- What you need to do: Tally the lines below that contain the word "structures". Only the total should be given.

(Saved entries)
□ □ □ □
Relaxed structures from a DFT study of these cases:
- MoCl5 adsorbed on a full inhibitor layer of 1,2-ethanedithiol (bound by ethanedithiol + NH2* → C2H5S2* + NH3; 3.4 per nm²) on amorphous Si3N4 with 4.3 NH2 and 4.3 NH per nm²
- the reaction [C2H4S2]H* + MoCl5 → [C2H4S2]MoCl4* + HCl at a full inhibitor layer of 1,2-ethanedithiol (bound by ethanedithiol + NH2* → C2H5S2* + NH3; 3.4 per nm²) on amorphous Si3N4 with 4.3 NH2 and 4.3 NH per nm²
- the reaction N-H* + MoCl5 → N-MoCl4* + HCl at a full inhibitor layer of 1,2-ethanedithiol (bound by ethanedithiol + NH2* → C2H5S2* + NH3; 3.4 per nm²) on amorphous Si3N4 with 4.3 NH2 and 4.3 NH per nm²
- MoCl5 adsorbed on a full inhibitor layer of 1,2-ethanedithiol (bound by ethanedithiol + NH2* → C2H5S2* + NH3; 3.4 per nm²), less one molecule per cell, on amorphous Si3N4 with 4.3 NH2 and 4.3 NH per nm²
- the reaction [C2H4S2]H* + MoCl5 → [C2H4S2]MoCl4* + HCl at a full inhibitor layer of 1,2-ethanedithiol (bound by ethanedithiol + NH2* → C2H5S2* + NH3; 3.4 per nm²), less one molecule per cell, on amorphous Si3N4 with 4.3 NH2 and 4.3 NH per nm²
- the reaction N-H* + MoCl5 → N-MoCl4* + HCl at a full inhibitor layer of 1,2-ethanedithiol (bound by ethanedithiol + NH2* → C2H5S2* + NH3; 3.4 per nm²), less one molecule per cell, on amorphous Si3N4 with 4.3 NH2 and 4.3 NH per nm²

They can include metastable forms and reference structures, such as a clean host or a free molecule. Learned potentials proposed many of the starting structures, and made any amorphous part.

A slab (C6Cl4H36MoN43S6Si31, net moment 1 μB), relaxed in r2SCAN+rVV10 with the first 39 atoms held:
127
Lattice="10.7284 0 0 0.5929 10.8538 0 0 0 27.5" pbc="T T F"
H 2.188 4.547 6
H 5.754 2.33 6.18
H 10.494 4.261 6.169
H 3.997 7.335 6.398
H 6.981 8.052 6.417
H 3.483 2.948 6.589
H 6.258 10.457 6.727
H 5.228 4.859 6.786
Si 1.007 4.577 6.898
H 1.956 8.568 7.009
H 10.335 1.802 7.178
N 3.734 6.919 7.282
Si 5.192 1.868 7.478
N 3.711 2.662 7.536
N 8.811 6.255 7.483
H 2.967 10.382 7.474
N 5.474 0.144 7.553
H 8.732 0.884 7.605
H 11.187 8.916 7.608
N 0.959 6.191 7.706
Si 7.428 7.49 7.714
N 8.138 0.096 7.828
Si 4.791 5.75 7.882
Si 2.231 7.385 7.867
N 10.335 8.554 8.019
N 1.193 3.546 8.275
Si 10.277 6.88 8.401
N 3.258 10.443 8.433
Si 10.619 2.415 8.501
N 6.178 6.616 8.522
Si 6.697 0.455 8.707
N 6.376 2.136 8.839
Si 2.889 3.427 8.774
Si 9.291 9.658 8.783
Si 8.696 4.95 8.914
N 7.897 8.588 8.904
N 9.094 3.269 8.985
N 3.942 4.813 9.137
N 2.371 7.853 9.543
Si 2.275 0.804 9.612
N 0.559 1.166 9.578
Si 3.475 9.26 9.632
Si 7.493 3.034 9.846
N 9.795 5.954 9.789
N 7.276 4.746 9.9
N 3.097 2.273 10.001
N 4.973 8.633 9.99
Si 6.624 8.933 10.026
Si 6.417 6.205 10.219
N 7.116 10.538 10.324
N 9.672 10.569 10.282
Si 3.923 5.079 10.826
N 3.427 10.567 10.796
Si 10.55 0.282 10.906
Si 1.976 7.054 11.102
N 6.974 7.623 11.125
N 5.001 6.275 11.231
N 2.3 5.317 11.301
N 7.766 2.483 11.492
Si 10.005 5.762 11.462
Si 8.46 10.319 11.458
Si 3.665 2.456 11.626
N 4.665 3.795 11.642
Si 4.733 7.939 11.616
N 0.993 9.689 11.585
N 11.112 7.05 11.706
N 10.453 4.111 11.867
N 3.053 7.983 12.13
N 4.743 1.257 12.196
N 9.014 8.845 12.231
Si 4.369 10.704 12.241
N 10.496 1.357 12.31
Si 9.4 2.726 12.316
Si 1.408 4.243 12.388
Si 10.672 8.567 12.377
Si 6.458 1.676 12.539
H 5.04 4.125 12.524
N 8.706 6.083 12.535
Si 7.916 7.584 12.542
N 2.221 2.709 12.572
N 5.258 9.294 12.574
N 7.404 0.315 12.842
Si 2.153 9.345 12.831
H 8.337 5.378 13.159
Si 1.317 1.386 13.279
N 2.95 10.816 13.3
H 5.743 9.258 13.466
H 8.017 10.675 13.725
N 0.867 8.778 13.84
N 6.221 2.45 14.065
N 9.036 2.976 14.066
H 5.291 2.833 14.217
H 9.328 3.922 14.322
S 1.121 5.09 14.33
H 3.416 5.863 14.442
S 7.046 7.914 14.471
H 0.953 8.046 14.534
H 9.747 2.404 14.563
H 3.237 4.217 15.123
C 2.796 5.217 15.069
H 9.172 6.912 15.083
H 9.238 8.691 15.117
Cl 6.9 4.953 15.208
S 0.997 1.839 15.349
C 8.643 7.817 15.388
Mo 7.367 2.674 15.602
H 2.746 10.632 15.77
Cl 8.284 0.562 15.945
H 0.994 10.392 15.889
C 1.225 0.197 16.158
H 2.061 6.737 16.429
C 2.636 5.809 16.463
C 8.392 7.786 16.881
Cl 5.632 2.428 17.085
Cl 8.976 3.556 17.086
H 2.093 5.124 17.116
S 4.218 6.277 17.215
H 7.871 6.872 17.167
H 7.803 8.642 17.212
H 4.708 5.035 17.383
H 10.34 9.014 17.459
C 1.312 0.411 17.656
S 9.983 7.754 17.759
H 2.059 1.164 17.91
H 3.54 9.57 18.016
H 0.355 0.739 18.067
S 2.298 9.706 18.511

A slab (C6H37N43S6Si31), relaxed in r2SCAN+rVV10 with the first 39 atoms held:
123
Lattice="10.7284 0 0 0.5929 10.8538 0 0 0 25" pbc="T T F"
H 2.188 4.547 6
H 5.754 2.33 6.18
H 10.494 4.261 6.169
H 3.997 7.335 6.398
H 6.981 8.052 6.418
H 3.483 2.948 6.589
H 6.258 10.457 6.727
H 5.228 4.859 6.786
Si 1.007 4.577 6.898
H 1.956 8.568 7.009
H 10.335 1.802 7.179
N 3.734 6.919 7.282
Si 5.192 1.868 7.478
N 3.711 2.662 7.536
N 8.811 6.255 7.483
H 2.967 10.382 7.474
N 5.474 0.144 7.553
H 8.732 0.884 7.606
H 11.187 8.916 7.608
N 0.959 6.191 7.706
Si 7.428 7.49 7.714
N 8.138 0.096 7.828
Si 4.791 5.75 7.882
Si 2.231 7.385 7.867
N 10.335 8.554 8.019
N 1.193 3.546 8.275
Si 10.277 6.88 8.401
N 3.258 10.443 8.433
Si 10.619 2.415 8.501
N 6.178 6.616 8.522
Si 6.697 0.455 8.707
N 6.376 2.136 8.839
Si 2.889 3.427 8.774
Si 9.291 9.658 8.783
Si 8.696 4.95 8.914
N 7.897 8.588 8.904
N 9.094 3.269 8.985
N 3.942 4.813 9.137
N 2.371 7.853 9.543
Si 2.257 0.798 9.614
N 0.537 1.148 9.57
Si 3.479 9.263 9.635
Si 7.502 3.025 9.847
N 9.798 5.955 9.781
N 7.276 4.739 9.899
N 3.078 2.262 9.996
N 4.978 8.646 10.033
Si 6.64 8.915 10.037
Si 6.419 6.196 10.215
N 7.097 10.529 10.338
N 9.642 10.539 10.319
Si 3.926 5.089 10.823
N 3.411 10.563 10.807
Si 10.525 0.282 10.913
Si 1.961 7.064 11.097
N 7.036 7.585 11.091
N 5.004 6.287 11.233
N 2.298 5.337 11.274
Si 10.028 5.758 11.444
N 7.794 2.455 11.47
Si 8.416 10.343 11.506
Si 3.659 2.45 11.618
N 4.643 3.79 11.601
Si 4.696 7.936 11.633
N 0.959 9.688 11.6
N 11.095 7.073 11.699
N 10.503 4.121 11.827
N 3.028 7.983 12.145
N 4.734 1.263 12.234
N 10.505 1.359 12.305
Si 9.434 2.76 12.318
N 8.947 8.856 12.35
Si 4.37 10.705 12.251
Si 1.429 4.249 12.354
Si 10.629 8.572 12.397
H 5.103 4.006 12.485
N 8.747 6.044 12.546
Si 7.902 7.507 12.542
Si 6.45 1.768 12.555
N 2.218 2.711 12.568
N 5.269 9.272 12.621
Si 2.127 9.351 12.83
N 7.372 0.376 12.899
H 8.484 5.277 13.154
Si 1.307 1.399 13.284
N 2.941 10.807 13.32
H 5.351 9.139 13.625
H 7.79 10.639 13.702
N 6.184 2.876 13.833
N 9.029 3.186 13.947
N 0.845 8.777 13.856
H 3.699 5.518 14.071
H 7.003 3.304 14.249
S 1.318 5.17 14.297
H 9.804 3.661 14.404
S 6.762 7.465 14.39
H 8.837 2.369 14.532
H 5.478 2.625 14.51
H 1.017 8.028 14.52
H 3.311 3.95 14.83
C 3.066 5.016 14.81
H 9.77 6.934 14.934
H 10.068 10.199 14.872
H 7.842 5.41 15.149
S 1.053 1.927 15.354
C 7.764 6.43 15.53
H 4.121 7.729 15.513
H 1.752 10.368 15.514
S 8.918 0.112 15.837
C 9.134 7.013 15.817
H 9.072 8.065 16.1
C 0.962 0.317 16.22
C 3.293 5.61 16.187
S 3.072 7.415 16.298
H 7.159 6.402 16.439
H 4.304 5.366 16.523
C 10.369 0.08 16.933
H 2.588 5.192 16.908
H 1.769 0.32 16.958
S 10.021 6.067 17.097
H 11.011 9.967 17.442
H 10.18 0.849 17.684
H 9.268 6.487 18.13

A slab (C6Cl5H37MoN43S6Si31, net moment 1.2 μB), relaxed in r2SCAN+rVV10 with the first 39 atoms held:
129
Lattice="10.7284 0 0 0.5929 10.8538 0 0 0 27.5" pbc="T T F"
H 2.188 4.547 6
H 5.754 2.33 6.18
H 10.494 4.261 6.169
H 3.997 7.335 6.398
H 6.981 8.052 6.417
H 3.483 2.948 6.589
H 6.258 10.457 6.727
H 5.228 4.859 6.786
Si 1.007 4.577 6.898
H 1.956 8.568 7.009
H 10.335 1.802 7.178
N 3.734 6.919 7.282
Si 5.192 1.868 7.478
N 3.711 2.662 7.536
N 8.811 6.255 7.483
H 2.967 10.382 7.474
N 5.474 0.144 7.553
H 8.732 0.884 7.605
H 11.187 8.916 7.608
N 0.959 6.191 7.706
Si 7.428 7.49 7.714
N 8.138 0.096 7.828
Si 4.791 5.75 7.882
Si 2.231 7.385 7.867
N 10.335 8.554 8.019
N 1.193 3.546 8.275
Si 10.277 6.88 8.401
N 3.258 10.443 8.433
Si 10.619 2.415 8.501
N 6.178 6.616 8.522
Si 6.697 0.455 8.707
N 6.376 2.136 8.839
Si 2.889 3.427 8.774
Si 9.291 9.658 8.783
Si 8.696 4.95 8.914
N 7.897 8.588 8.904
N 9.094 3.269 8.985
N 3.942 4.813 9.137
N 2.371 7.853 9.543
Si 2.258 0.798 9.616
N 0.537 1.144 9.568
Si 3.481 9.259 9.634
Si 7.5 3.026 9.843
N 9.799 5.954 9.78
N 7.274 4.74 9.894
N 3.073 2.263 10
N 4.983 8.643 10.027
Si 6.646 8.917 10.042
Si 6.42 6.196 10.217
N 7.1 10.53 10.342
N 9.642 10.529 10.32
Si 3.925 5.09 10.824
N 3.425 10.561 10.807
Si 10.522 0.28 10.91
Si 1.964 7.066 11.099
N 7.039 7.583 11.092
N 5.004 6.289 11.228
N 2.3 5.34 11.283
Si 10.036 5.761 11.442
N 7.797 2.463 11.463
Si 8.419 10.343 11.516
Si 3.661 2.45 11.622
N 4.638 3.793 11.6
Si 4.702 7.937 11.636
N 0.959 9.694 11.613
N 11.097 7.079 11.695
N 10.514 4.123 11.82
N 3.035 7.987 12.138
N 4.74 1.266 12.235
N 10.497 1.367 12.294
Si 9.431 2.772 12.3
Si 4.379 10.707 12.26
Si 1.433 4.251 12.364
Si 10.629 8.574 12.409
N 8.944 8.855 12.362
H 5.111 3.994 12.482
N 8.758 6.042 12.542
Si 7.905 7.498 12.546
Si 6.455 1.779 12.555
N 2.219 2.708 12.581
N 5.279 9.276 12.61
Si 2.134 9.344 12.834
N 7.39 0.393 12.899
H 8.498 5.274 13.152
Si 1.296 1.392 13.263
N 2.937 10.81 13.314
H 5.477 9.172 13.602
H 7.822 10.673 13.718
N 6.189 2.931 13.792
N 9.022 3.24 13.918
N 0.862 8.752 13.854
H 3.704 5.429 14.093
H 6.99 3.434 14.151
S 1.314 5.145 14.321
H 9.818 3.658 14.395
S 6.724 7.389 14.363
H 8.715 2.474 14.509
H 5.547 2.664 14.526
H 1.046 7.995 14.505
H 3.282 3.908 14.922
C 3.059 4.977 14.852
H 9.764 7.133 14.912
S 0.929 1.846 15.342
H 7.974 5.499 15.273
H 1.173 10.286 15.311
H 4.25 7.684 15.475
C 7.809 6.535 15.573
Cl 5.496 0.148 15.695
C 9.122 7.261 15.784
H 8.962 8.33 15.933
C 0.752 0.18 16.083
S 8.761 0.301 16.184
C 3.297 5.631 16.202
S 3.158 7.448 16.229
H 7.213 6.534 16.488
H 4.29 5.355 16.562
H 2.272 10.787 16.602
H 2.57 5.278 16.936
C 10.354 0.162 17.093
S 10.091 6.58 17.163
H 3.845 0.664 17.336
Cl 6.369 2.742 17.408
Mo 7.006 0.552 17.516
H 10.921 10.066 17.633
H 10.405 0.981 17.809
H 9.305 7.057 18.145
Cl 7.025 9.351 18.29
Cl 3.452 0.866 18.552
Cl 8.23 0.983 19.407

A slab (C6Cl4H36MoN43S6Si31, net moment 1 μB), relaxed in r2SCAN+rVV10 with the first 39 atoms held:
127
Lattice="10.7284 0 0 0.5929 10.8538 0 0 0 27.5" pbc="T T F"
H 2.188 4.547 6
H 5.754 2.33 6.18
H 10.494 4.261 6.169
H 3.997 7.335 6.398
H 6.981 8.052 6.417
H 3.483 2.948 6.589
H 6.258 10.457 6.727
H 5.228 4.859 6.786
Si 1.007 4.577 6.898
H 1.956 8.568 7.009
H 10.335 1.802 7.178
N 3.734 6.919 7.282
Si 5.192 1.868 7.478
N 3.711 2.662 7.536
N 8.811 6.255 7.483
H 2.967 10.382 7.474
N 5.474 0.144 7.553
H 8.732 0.884 7.605
H 11.187 8.916 7.608
N 0.959 6.191 7.706
Si 7.428 7.49 7.714
N 8.138 0.096 7.828
Si 4.791 5.75 7.882
Si 2.231 7.385 7.867
N 10.335 8.554 8.019
N 1.193 3.546 8.275
Si 10.277 6.88 8.401
N 3.258 10.443 8.433
Si 10.619 2.415 8.501
N 6.178 6.616 8.522
Si 6.697 0.455 8.707
N 6.376 2.136 8.839
Si 2.889 3.427 8.774
Si 9.291 9.658 8.783
Si 8.696 4.95 8.914
N 7.897 8.588 8.904
N 9.094 3.269 8.985
N 3.942 4.813 9.137
N 2.371 7.853 9.543
Si 2.258 0.798 9.616
N 0.537 1.143 9.568
Si 3.48 9.259 9.634
Si 7.5 3.027 9.843
N 9.8 5.954 9.779
N 7.274 4.741 9.893
N 3.074 2.263 10
N 4.982 8.644 10.028
Si 6.645 8.917 10.041
Si 6.419 6.196 10.216
N 7.1 10.53 10.342
N 9.643 10.528 10.319
Si 3.924 5.09 10.824
N 3.424 10.561 10.808
Si 10.522 0.279 10.91
Si 1.963 7.068 11.1
N 7.038 7.584 11.091
N 5.003 6.289 11.228
N 2.3 5.341 11.282
Si 10.037 5.761 11.441
N 7.795 2.465 11.463
Si 8.42 10.341 11.515
Si 3.661 2.45 11.622
N 4.638 3.793 11.601
Si 4.701 7.937 11.637
N 0.959 9.694 11.615
N 11.097 7.079 11.7
N 10.513 4.122 11.819
N 3.034 7.988 12.14
N 4.74 1.265 12.235
N 10.497 1.367 12.292
Si 9.43 2.771 12.298
Si 4.378 10.707 12.261
Si 1.433 4.25 12.362
Si 10.628 8.574 12.414
N 8.943 8.853 12.363
H 5.104 3.996 12.486
N 8.756 6.039 12.538
Si 7.904 7.496 12.544
Si 6.457 1.777 12.556
N 2.218 2.708 12.58
N 5.279 9.276 12.611
Si 2.132 9.346 12.838
N 7.394 0.394 12.897
H 8.489 5.268 13.141
Si 1.295 1.393 13.264
N 2.936 10.812 13.315
H 5.477 9.172 13.603
H 7.827 10.676 13.717
N 6.187 2.919 13.803
N 9.019 3.237 13.916
N 0.86 8.758 13.86
H 3.707 5.431 14.094
H 6.987 3.427 14.156
S 1.315 5.151 14.316
H 9.814 3.654 14.395
S 6.724 7.376 14.361
H 8.715 2.465 14.503
H 5.554 2.639 14.54
H 1.042 8.004 14.514
C 3.059 4.977 14.849
H 3.279 3.908 14.916
H 9.774 7.035 14.873
S 0.921 1.866 15.337
H 7.945 5.461 15.26
H 1.258 10.295 15.374
H 4.255 7.685 15.501
C 7.809 6.502 15.559
Cl 5.545 0.058 15.654
C 9.143 7.196 15.748
H 9.015 8.27 15.882
C 0.784 0.218 16.127
S 8.772 0.256 16.189
C 3.292 5.624 16.202
S 3.152 7.441 16.237
H 7.226 6.519 16.482
H 4.285 5.349 16.564
H 1.71 0.033 16.674
H 2.563 5.268 16.932
C 10.36 0.186 17.111
S 10.105 6.509 17.13
Mo 6.975 0.342 17.506
Cl 6.172 2.461 17.701
H 10.951 10.102 17.671
H 10.375 1.019 17.811
H 9.346 7.033 18.11
Cl 6.966 9.122 18.198
Cl 8.22 0.644 19.428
□ □ □ □
- Answer box: 2